■ WORK ORDER
Every line below that has the string "tetragonal" adds one to the count. Give that count by itself.

Stored data:
------------------------------------------------
K2Cu3(SeO3)4 (space group P-1), (010) surface, ending in K over O / r²SCAN / outward relaxation of surface K atoms relative to the slab center -0.11 angstrom
monoclinic SrTiO3 (strontium titanate) (space group P21/m), (001) slab, O-terminated, with Sr beneath / r²SCAN / outward relaxation of surface O atoms relative to the slab center -0.10 angstrom
ScPdSi (space group Pnma), (001) surface, ending in Sc over Si / r²SCAN / outward relaxation of surface Sc atoms relative to the slab center -0.24 angstrom
rhombohedral BaSnF6 (barium hexafluorostannate) (space group R-3), (14-50) slab, terminated by F (out of BaSnF2), with a half layer of F, a half layer of F, BaSnF (out of BaSnF2) and 2 F beneath / r²SCAN / outward relaxation of surface F atoms relative to the slab center -0.04 angstrom
triclinic Gd2B4O9(100) surface (space group P-1), O-terminated, with a half layer of B, O, Gd, O and 3 O beneath / r²SCAN / outward relaxation of surface O atoms relative to the slab center -2.05 angstrom
tetragonal LaTiNbIr2(001) surface (space group I-4m2), terminated by a half layer of La, with Ir beneath / r²SCAN / outward relaxation of surface La atoms relative to the slab center -0.22 angstrom
NaCl-type praseodymium monoxide(100) surface, PrO-terminated, with PrO beneath / r²SCAN / outward relaxation of surface Pr atoms relative to the slab center -0.03 angstrom / outward relaxation of surface O atoms relative to the slab center -0.03 angstrom
EuCl2 (space group Pnma), (001) surface, ending in Cl over Eu, Cl and Cl / r2SCAN+rVV10 / outward relaxation of surface Cl atoms relative to the slab center 0.13 angstrom
tetragonal BaMg4Sn2(211) surface (space group P42/mnm), Mg-terminated, with MgSn beneath / r²SCAN / outward relaxation of surface Mg atoms relative to the slab center -0.09 angstrom
rhombohedral BaSrNF(11-20) surface (space group R3m), BaSrNF-terminated, with BaSrNF beneath / r²SCAN / outward relaxation of surface Ba atoms relative to the slab center 0.52 angstrom / outward relaxation of surface Sr atoms relative to the slab center -0.33 angstrom / outward relaxation of surface N atoms relative to the slab center -0.25 angstrom / outward relaxation of surface F atoms relative to the slab center -0.55 angstrom
NaCl-type praseodymium arsenide(111) surface, terminated by a half layer of Pr, with As beneath / r2SCAN+rVV10 / outward relaxation of surface Pr atoms relative to the slab center -0.36 angstrom
kononovite (NaMg(SO4)F), (100) slab, O-terminated, with O and NaMgSF beneath / r²SCAN / outward relaxation of surface O atoms relative to the slab center 0.03 angstrom
Na2S2O7 (space group P-1), (100) surface, ending in O over NaO / r²SCAN / outward relaxation of surface O atoms relative to the slab center 0.08 angstrom
cubic BaIrP(100) surface (space group P213), Ir-terminated, with Ba beneath / r²SCAN / outward relaxation of surface Ir atoms relative to the slab center -0.51 angstrom
rhombohedral Ba3Gd4O9(10-11) surface (space group R32), O-terminated, with BaO beneath / r²SCAN / outward relaxation of surface O atoms relative to the slab center -0.43 angstrom
orthorhombic Li4Nd3Ge4(100) surface (space group Immm), Li4Nd3Ge4-terminated, with Li4Nd3Ge4 beneath / r²SCAN / outward relaxation of surface Li atoms relative to the slab center 0.27 angstrom / outward relaxation of surface Nd atoms relative to the slab center -0.17 angstrom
------------------------------------------------
■ EXERCISE RESULT
2